▸ **TASK DETAILS**:
Each line holding the word "Pbca" must appear in the answer, copied from the entries.

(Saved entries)
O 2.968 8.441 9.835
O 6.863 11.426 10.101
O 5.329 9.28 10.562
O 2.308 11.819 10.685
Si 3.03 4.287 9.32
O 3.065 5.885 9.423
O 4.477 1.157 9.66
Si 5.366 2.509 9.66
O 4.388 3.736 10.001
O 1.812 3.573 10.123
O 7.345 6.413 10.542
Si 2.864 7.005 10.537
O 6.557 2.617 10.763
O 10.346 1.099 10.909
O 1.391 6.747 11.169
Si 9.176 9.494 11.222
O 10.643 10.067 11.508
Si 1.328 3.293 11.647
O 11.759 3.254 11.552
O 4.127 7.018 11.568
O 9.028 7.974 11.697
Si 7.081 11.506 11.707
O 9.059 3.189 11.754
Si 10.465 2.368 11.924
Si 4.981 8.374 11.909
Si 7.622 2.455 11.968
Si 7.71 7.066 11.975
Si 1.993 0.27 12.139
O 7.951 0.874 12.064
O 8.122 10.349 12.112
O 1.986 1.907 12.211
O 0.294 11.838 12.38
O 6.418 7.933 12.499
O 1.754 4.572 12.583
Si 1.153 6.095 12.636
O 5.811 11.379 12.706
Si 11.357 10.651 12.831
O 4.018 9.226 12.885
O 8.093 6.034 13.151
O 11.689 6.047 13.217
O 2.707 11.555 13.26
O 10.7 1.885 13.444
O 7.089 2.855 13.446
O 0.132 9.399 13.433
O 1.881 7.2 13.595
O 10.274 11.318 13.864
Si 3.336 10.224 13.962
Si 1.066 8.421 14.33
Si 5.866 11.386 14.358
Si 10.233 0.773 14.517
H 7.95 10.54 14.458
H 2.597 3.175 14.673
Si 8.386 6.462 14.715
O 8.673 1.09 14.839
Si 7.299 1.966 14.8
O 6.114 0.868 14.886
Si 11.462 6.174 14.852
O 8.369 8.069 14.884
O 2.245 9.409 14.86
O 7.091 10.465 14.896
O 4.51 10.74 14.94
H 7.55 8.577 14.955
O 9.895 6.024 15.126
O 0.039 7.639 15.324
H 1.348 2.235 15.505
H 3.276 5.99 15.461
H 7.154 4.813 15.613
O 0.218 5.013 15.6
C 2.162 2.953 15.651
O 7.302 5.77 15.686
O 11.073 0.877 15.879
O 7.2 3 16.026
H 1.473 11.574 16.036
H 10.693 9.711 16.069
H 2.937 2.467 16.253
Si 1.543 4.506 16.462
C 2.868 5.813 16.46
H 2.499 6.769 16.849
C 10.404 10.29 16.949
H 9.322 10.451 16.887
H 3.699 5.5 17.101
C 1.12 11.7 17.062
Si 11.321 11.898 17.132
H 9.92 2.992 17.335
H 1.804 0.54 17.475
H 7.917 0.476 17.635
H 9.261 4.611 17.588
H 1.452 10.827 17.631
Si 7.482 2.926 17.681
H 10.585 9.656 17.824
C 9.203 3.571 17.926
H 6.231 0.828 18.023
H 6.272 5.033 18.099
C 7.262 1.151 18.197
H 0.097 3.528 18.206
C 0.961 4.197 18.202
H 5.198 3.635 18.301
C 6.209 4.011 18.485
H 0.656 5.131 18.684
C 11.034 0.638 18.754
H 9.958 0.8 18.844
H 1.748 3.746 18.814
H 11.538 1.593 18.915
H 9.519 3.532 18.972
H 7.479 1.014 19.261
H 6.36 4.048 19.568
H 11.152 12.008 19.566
...
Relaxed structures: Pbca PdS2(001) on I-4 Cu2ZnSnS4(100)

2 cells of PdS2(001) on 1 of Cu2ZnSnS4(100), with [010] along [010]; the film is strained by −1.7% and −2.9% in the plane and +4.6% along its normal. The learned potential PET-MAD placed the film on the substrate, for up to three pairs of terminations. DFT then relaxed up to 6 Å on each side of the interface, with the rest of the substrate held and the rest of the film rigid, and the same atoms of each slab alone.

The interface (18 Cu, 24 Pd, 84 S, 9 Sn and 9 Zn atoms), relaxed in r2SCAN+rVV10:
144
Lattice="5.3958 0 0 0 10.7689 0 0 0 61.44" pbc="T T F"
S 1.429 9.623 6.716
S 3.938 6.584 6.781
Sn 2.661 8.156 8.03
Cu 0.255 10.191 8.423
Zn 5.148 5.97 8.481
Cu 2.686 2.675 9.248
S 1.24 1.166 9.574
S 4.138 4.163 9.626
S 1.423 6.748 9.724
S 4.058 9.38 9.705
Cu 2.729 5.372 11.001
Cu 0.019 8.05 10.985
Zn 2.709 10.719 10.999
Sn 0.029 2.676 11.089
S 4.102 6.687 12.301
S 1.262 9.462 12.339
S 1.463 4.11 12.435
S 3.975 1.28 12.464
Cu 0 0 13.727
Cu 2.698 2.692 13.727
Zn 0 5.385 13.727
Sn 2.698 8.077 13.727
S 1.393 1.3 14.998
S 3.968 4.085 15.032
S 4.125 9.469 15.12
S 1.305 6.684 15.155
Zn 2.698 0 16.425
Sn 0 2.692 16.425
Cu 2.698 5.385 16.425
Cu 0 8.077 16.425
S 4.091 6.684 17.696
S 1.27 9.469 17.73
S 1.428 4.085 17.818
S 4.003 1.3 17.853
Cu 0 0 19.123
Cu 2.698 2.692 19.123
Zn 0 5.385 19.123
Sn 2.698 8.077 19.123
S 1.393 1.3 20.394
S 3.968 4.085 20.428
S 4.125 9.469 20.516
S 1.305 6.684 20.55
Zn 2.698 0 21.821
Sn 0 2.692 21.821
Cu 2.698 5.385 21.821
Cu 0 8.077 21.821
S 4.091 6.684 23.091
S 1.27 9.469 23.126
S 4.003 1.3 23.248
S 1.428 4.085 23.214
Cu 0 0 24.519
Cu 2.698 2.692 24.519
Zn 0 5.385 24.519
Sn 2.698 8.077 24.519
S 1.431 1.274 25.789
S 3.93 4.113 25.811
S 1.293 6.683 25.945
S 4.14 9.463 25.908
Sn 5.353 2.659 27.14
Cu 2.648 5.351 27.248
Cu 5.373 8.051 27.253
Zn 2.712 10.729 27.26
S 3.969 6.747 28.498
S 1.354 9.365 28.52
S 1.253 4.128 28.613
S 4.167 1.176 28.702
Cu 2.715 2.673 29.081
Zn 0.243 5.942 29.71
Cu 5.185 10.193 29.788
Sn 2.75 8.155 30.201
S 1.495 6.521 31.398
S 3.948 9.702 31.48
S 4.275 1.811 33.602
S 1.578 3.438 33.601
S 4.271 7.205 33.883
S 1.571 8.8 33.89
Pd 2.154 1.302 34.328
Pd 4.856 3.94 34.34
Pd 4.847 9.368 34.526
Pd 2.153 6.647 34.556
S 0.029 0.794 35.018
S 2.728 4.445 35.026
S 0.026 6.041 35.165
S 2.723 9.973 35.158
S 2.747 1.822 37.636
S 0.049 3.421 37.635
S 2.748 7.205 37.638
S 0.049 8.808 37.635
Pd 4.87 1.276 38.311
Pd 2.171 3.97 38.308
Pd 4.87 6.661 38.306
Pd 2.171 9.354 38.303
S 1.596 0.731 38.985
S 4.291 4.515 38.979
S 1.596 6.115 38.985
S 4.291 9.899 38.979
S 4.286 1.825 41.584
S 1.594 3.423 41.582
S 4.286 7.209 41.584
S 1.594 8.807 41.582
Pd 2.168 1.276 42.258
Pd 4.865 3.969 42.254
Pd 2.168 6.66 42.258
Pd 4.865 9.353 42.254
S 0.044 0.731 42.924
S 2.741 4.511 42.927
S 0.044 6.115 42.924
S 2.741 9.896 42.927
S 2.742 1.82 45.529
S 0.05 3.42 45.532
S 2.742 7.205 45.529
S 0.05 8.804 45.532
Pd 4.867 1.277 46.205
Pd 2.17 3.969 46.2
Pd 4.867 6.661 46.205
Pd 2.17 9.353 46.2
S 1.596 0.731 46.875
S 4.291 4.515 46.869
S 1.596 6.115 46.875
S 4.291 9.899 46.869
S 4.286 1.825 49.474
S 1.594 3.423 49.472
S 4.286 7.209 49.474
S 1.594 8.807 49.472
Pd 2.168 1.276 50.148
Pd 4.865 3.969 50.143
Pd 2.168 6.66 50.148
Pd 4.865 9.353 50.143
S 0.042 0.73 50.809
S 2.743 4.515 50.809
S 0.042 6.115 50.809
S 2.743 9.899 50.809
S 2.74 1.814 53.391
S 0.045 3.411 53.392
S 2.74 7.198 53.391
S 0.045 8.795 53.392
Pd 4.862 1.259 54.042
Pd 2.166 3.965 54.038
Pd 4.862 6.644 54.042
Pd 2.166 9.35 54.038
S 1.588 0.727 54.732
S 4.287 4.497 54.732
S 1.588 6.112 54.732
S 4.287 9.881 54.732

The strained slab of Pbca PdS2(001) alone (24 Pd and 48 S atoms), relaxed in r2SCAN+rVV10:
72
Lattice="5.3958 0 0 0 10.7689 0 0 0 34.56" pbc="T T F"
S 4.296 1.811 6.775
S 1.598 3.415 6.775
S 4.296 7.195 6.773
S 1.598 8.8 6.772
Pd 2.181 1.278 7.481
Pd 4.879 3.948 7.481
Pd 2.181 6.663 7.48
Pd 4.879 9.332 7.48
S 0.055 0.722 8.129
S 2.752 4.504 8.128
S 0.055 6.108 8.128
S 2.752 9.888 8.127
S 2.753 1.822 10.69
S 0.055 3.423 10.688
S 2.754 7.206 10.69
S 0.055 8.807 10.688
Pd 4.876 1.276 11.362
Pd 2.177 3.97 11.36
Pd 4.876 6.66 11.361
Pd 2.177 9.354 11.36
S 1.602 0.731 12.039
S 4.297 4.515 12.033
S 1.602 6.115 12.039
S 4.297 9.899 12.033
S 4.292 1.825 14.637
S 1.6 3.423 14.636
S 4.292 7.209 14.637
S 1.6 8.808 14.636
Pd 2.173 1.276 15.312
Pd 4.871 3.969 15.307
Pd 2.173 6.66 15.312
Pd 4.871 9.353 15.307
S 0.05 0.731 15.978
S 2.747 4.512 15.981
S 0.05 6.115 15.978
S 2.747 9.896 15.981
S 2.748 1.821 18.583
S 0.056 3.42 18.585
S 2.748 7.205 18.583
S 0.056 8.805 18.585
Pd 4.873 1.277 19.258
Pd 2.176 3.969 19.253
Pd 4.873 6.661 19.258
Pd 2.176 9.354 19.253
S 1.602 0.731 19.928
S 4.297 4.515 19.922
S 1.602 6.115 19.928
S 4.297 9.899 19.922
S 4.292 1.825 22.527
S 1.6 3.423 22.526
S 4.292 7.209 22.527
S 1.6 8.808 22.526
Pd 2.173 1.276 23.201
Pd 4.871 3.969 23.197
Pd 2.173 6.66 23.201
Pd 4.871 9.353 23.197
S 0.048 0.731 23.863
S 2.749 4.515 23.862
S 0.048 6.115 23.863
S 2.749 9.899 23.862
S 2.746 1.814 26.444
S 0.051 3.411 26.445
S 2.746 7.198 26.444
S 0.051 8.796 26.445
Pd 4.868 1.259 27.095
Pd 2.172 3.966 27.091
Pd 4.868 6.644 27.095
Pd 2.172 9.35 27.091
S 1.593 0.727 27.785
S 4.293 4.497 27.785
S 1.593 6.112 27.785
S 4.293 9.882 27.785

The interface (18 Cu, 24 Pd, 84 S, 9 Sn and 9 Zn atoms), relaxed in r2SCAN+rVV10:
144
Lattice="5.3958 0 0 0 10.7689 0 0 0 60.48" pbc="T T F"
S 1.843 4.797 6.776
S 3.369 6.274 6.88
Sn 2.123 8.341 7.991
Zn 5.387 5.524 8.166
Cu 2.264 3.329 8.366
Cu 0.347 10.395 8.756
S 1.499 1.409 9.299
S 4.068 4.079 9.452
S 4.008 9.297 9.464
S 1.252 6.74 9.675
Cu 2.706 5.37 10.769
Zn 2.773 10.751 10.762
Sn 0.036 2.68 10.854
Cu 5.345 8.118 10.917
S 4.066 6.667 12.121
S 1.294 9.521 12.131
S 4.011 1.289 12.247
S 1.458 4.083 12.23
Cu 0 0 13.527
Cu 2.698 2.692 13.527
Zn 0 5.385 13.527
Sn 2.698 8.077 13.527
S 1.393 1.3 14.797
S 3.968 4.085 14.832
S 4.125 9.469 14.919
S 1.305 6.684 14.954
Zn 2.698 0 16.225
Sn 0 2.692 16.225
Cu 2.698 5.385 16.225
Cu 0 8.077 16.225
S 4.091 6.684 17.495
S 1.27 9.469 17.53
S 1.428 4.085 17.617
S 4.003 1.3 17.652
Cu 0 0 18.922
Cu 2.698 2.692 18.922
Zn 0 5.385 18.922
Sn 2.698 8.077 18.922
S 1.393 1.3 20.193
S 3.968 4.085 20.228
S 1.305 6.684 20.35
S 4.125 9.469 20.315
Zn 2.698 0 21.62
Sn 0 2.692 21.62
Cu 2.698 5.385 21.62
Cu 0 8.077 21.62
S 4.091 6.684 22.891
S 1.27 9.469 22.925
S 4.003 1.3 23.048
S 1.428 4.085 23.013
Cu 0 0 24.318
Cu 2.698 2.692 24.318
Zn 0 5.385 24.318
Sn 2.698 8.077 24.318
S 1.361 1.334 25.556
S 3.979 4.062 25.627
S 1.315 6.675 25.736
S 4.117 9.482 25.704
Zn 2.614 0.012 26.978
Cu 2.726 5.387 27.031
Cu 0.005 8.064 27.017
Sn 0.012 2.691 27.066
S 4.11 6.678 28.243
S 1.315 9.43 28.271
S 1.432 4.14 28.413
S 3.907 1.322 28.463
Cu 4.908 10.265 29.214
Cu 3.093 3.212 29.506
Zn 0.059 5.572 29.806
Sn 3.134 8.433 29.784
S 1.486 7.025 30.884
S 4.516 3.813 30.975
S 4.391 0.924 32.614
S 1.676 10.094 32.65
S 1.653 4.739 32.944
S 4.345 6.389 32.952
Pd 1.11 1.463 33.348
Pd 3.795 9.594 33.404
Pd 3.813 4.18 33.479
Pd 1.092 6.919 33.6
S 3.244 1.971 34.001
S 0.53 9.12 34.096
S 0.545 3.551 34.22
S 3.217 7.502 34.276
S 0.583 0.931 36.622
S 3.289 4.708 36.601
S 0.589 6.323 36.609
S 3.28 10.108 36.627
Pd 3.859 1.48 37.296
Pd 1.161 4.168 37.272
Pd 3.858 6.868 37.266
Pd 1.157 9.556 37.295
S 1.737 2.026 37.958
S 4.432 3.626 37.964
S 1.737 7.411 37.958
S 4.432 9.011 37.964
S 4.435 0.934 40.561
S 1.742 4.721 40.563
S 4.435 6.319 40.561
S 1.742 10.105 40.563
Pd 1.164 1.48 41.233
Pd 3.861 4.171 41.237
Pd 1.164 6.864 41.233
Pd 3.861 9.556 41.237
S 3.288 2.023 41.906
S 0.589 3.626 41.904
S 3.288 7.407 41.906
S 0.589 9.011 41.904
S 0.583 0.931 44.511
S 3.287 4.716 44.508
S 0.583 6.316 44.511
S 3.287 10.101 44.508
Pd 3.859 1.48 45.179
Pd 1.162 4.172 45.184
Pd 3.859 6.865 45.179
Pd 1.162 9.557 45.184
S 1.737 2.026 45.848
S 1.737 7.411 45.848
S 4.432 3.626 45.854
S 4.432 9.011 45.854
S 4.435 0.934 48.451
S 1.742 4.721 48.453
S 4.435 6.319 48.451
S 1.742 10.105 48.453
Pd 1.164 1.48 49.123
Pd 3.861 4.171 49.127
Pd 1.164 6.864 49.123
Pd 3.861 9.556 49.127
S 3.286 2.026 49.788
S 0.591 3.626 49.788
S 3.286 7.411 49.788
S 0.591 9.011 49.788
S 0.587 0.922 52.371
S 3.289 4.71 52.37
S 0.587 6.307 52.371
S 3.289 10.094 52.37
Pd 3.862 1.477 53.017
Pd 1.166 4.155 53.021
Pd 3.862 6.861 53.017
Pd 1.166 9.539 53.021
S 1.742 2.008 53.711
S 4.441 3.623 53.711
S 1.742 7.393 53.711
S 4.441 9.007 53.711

▸ **REPLY TO THE EXERCISE**:
Relaxed structures: Pbca PdS2(001) on I-4 Cu2ZnSnS4(100)
The strained slab of Pbca PdS2(001) alone (24 Pd and 48 S atoms), relaxed in r2SCAN+rVV10:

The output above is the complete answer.